[WHAT THE TASK REQUIRES] Every line between the top of the data below and the line with "-1.51 eV | - |", both ends included, must be retyped exactly.

——

DFT results

| formula | method | remark | result | expt. |
|---|---|---|---|---|
| film of cubic LiF (100) on orthorhombic SrHfO3 (001), lattice match 2 | r²SCAN+rVV10 with HSE06 band edges | - | barrier height for holes going from LiF to SrHfO3 -3.57 eV; barrier height for electrons going from SrHfO3 to LiF 2.54 eV | - |
| Fd-3m Si(110) on F-43m BP(110) | r²SCAN+rVV10 with HSE06 band edges | - | barrier height for holes going from Si to BP -0.0332 eV; barrier height for electrons going from BP to Si -0.868 eV | - |
| film of orthorhombic BaZnF4 (010) on monoclinic ScAl3N4 (010) [wurtzite (11-20)] | r²SCAN+rVV10 with HSE06 band edges | - | barrier height for holes going from BaZnF4 to ScAl3N4 -3.64 eV; barrier height for electrons going from ScAl3N4 to BaZnF4 -1.51 eV | - |
| Ia-3 Gd2O3(110) on F-43m SiGe(110) | r²SCAN+rVV10 with HSE06 band edges | 4f levels left out | barrier height for holes going from Gd2O3 to SiGe -3.89 eV; barrier height for electrons going from SiGe to Gd2O3 0.489 eV | - |
| film of TiO2 (101) (I4_1/amd) on tetragonal Ba3SiO5 (110) | r²SCAN+rVV10 with HSE06 band edges | - | barrier height for holes going from TiO2 to Ba3SiO5 -0.900 eV; barrier height for electrons going from Ba3SiO5 to TiO2 -2.25 eV | - |
| film of cubic AgBr (100) on monoclinic V2Se9 (110) | r²SCAN+rVV10 with HSE06 band edges | - | barrier height for holes going from AgBr to V2Se9 -0.0261 eV; barrier height for electrons going from V2Se9 to AgBr 0.384 eV | - |
| film of orthorhombic InGaN2 (100) [wurtzite (11-20)] on cubic CsF (110) | r²SCAN+rVV10 with HSE06 band edges | - | barrier height for holes going from InGaN2 to CsF 3.90 eV; barrier height for electrons going from CsF to InGaN2 -1.85 eV | - |
| Fm-3m KF(100) on Pnma Sr2Sn(100) | r²SCAN+rVV10 with HSE06 band edges | - | barrier height for holes going from KF to Sr2Sn -6.66 eV; barrier height for electrons going from Sr2Sn to KF 1.21 eV | - |
| Cmcm Sr3Sn2O7(100) on P-4m2 AlGaAs2(001) [zincblende (100)] | r²SCAN+rVV10 with HSE06 band edges | - | barrier height for holes going from Sr3Sn2O7 to AlGaAs2 -2.95 eV; barrier height for electrons going from AlGaAs2 to Sr3Sn2O7 -0.571 eV | - |
| R-3m Sb2Te3(0001) on R3m KBrO3(11-20) | r²SCAN+rVV10 with HSE06 band edges | - | barrier height for holes going from Sb2Te3 to KBrO3 2.41 eV; barrier height for electrons going from KBrO3 to Sb2Te3 -2.17 eV | - |
| film of SiO2 (110) (I-42d) on orthorhombic CsS (101), lattice match 4 | r²SCAN+rVV10 with HSE06 band edges | - | barrier height for holes going from SiO2 to CsS -3.92 eV; barrier height for electrons going from CsS to SiO2 1.21 eV | - |
| film of cubic GaP (111)B on hexagonal ZnS (0001)A [4H polytype] | r²SCAN+rVV10 with HSE06 band edges | - | barrier height for holes going from GaP to ZnS 0.729 eV; barrier height for electrons going from ZnS to GaP -0.500 eV | the interface of ZnS with GaP: valence band offset 0.83 eV (GaP's edge is the higher) |
| film of trigonal SnS2 (0001) on monoclinic Zn2V2O7 (021) | r²SCAN+rVV10 with HSE06 band edges | - | barrier height for holes going from SnS2 to Zn2V2O7 1.28 eV; barrier height for electrons going from Zn2V2O7 to SnS2 0.112 eV | - |
| film of cubic SrTiO3 (100) on orthorhombic SrBi2Ta2O9 (100) | r²SCAN+rVV10 with HSE06 band edges | - | barrier height for holes going from SrTiO3 to SrBi2Ta2O9 0.120 eV; barrier height for electrons going from SrBi2Ta2O9 to SrTiO3 -0.280 eV | - |
| film of cubic Na2Te (110) on rhombohedral KPrS2 (10-14) | r²SCAN+rVV10 with HSE06 band edges | 4f levels left out | barrier height for holes going from Na2Te to KPrS2 0.488 eV; barrier height for electrons going from KPrS2 to Na2Te 0.132 eV | - |
| F-43m InSb(110) on I4/mmm Sr4P2O(001) | r²SCAN+rVV10 with HSE06 band edges | - | barrier height for holes going from InSb to Sr4P2O 0.795 eV | - |
| film of cubic Li2S (110) on cubic GaN (110) | r²SCAN+rVV10 with HSE06 band edges | - | barrier height for holes going from Li2S to GaN -0.0574 eV; barrier height for electrons going from GaN to Li2S 1.26 eV | - |
| film of cubic BaZrO3 (110) on orthorhombic CaZrO3 (001) | r²SCAN+rVV10 with HSE06 band edges | - | barrier height for holes going from BaZrO3 to CaZrO3 0.169 eV; barrier height for electrons going from CaZrO3 to BaZrO3 -0.784 eV | - |
| film of cubic ZnGa2O4 (110) on cubic ZnTe (110) | r²SCAN+rVV10 with HSE06 band edges | - | barrier height for holes going from ZnGa2O4 to ZnTe -3.15 eV; barrier height for electrons going from ZnTe to ZnGa2O4 -0.764 eV | - |
| Pnma PbCl2(100) on P63mc CdSe(10-10), fit 4 | r²SCAN+rVV10 with HSE06 band edges | - | barrier height for holes going from PbCl2 to CdSe -1.71 eV; barrier height for electrons going from CdSe to PbCl2 1.09 eV | - |
| film of cubic NaBr (100) on rhombohedral GaGeTe (0001) | r²SCAN+rVV10 with HSE06 band edges | - | barrier height for holes going from NaBr to GaGeTe -2.20 eV; barrier height for electrons going from GaGeTe to NaBr 2.33 eV | - |
| film of monoclinic Y2SiO5 (10-1) on rhombohedral RbHoS2 (0001) | r²SCAN+rVV10 with HSE06 band edges | 4f levels left out | barrier height for holes going from Y2SiO5 to RbHoS2 -2.83 eV; barrier height for electrons going from RbHoS2 to Y2SiO5 0.577 eV | - |
| film of tetragonal SnO2 (110) on rhombohedral CuInO2 (01-12) | r²SCAN+rVV10 with HSE06 band edges | - | barrier height for holes going from SnO2 to CuInO2 -2.64 eV; barrier height for electrons going from CuInO2 to SnO2 -1.47 eV | - |
| Fm-3m NaF(100) on Pca21 HfO2(100) | r²SCAN+rVV10 with HSE06 band edges | - | barrier height for holes going from NaF to HfO2 -2.19 eV; barrier height for electrons going from HfO2 to NaF 0.603 eV | - |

——

[RESPONSE FOR THIS EXERCISE]
DFT results

| formula | method | remark | result | expt. |
|---|---|---|---|---|
| film of cubic LiF (100) on orthorhombic SrHfO3 (001), lattice match 2 | r²SCAN+rVV10 with HSE06 band edges | - | barrier height for holes going from LiF to SrHfO3 -3.57 eV; barrier height for electrons going from SrHfO3 to LiF 2.54 eV | - |
| Fd-3m Si(110) on F-43m BP(110) | r²SCAN+rVV10 with HSE06 band edges | - | barrier height for holes going from Si to BP -0.0332 eV; barrier height for electrons going from BP to Si -0.868 eV | - |
| film of orthorhombic BaZnF4 (010) on monoclinic ScAl3N4 (010) [wurtzite (11-20)] | r²SCAN+rVV10 with HSE06 band edges | - | barrier height for holes going from BaZnF4 to ScAl3N4 -3.64 eV; barrier height for electrons going from ScAl3N4 to BaZnF4 -1.51 eV | - |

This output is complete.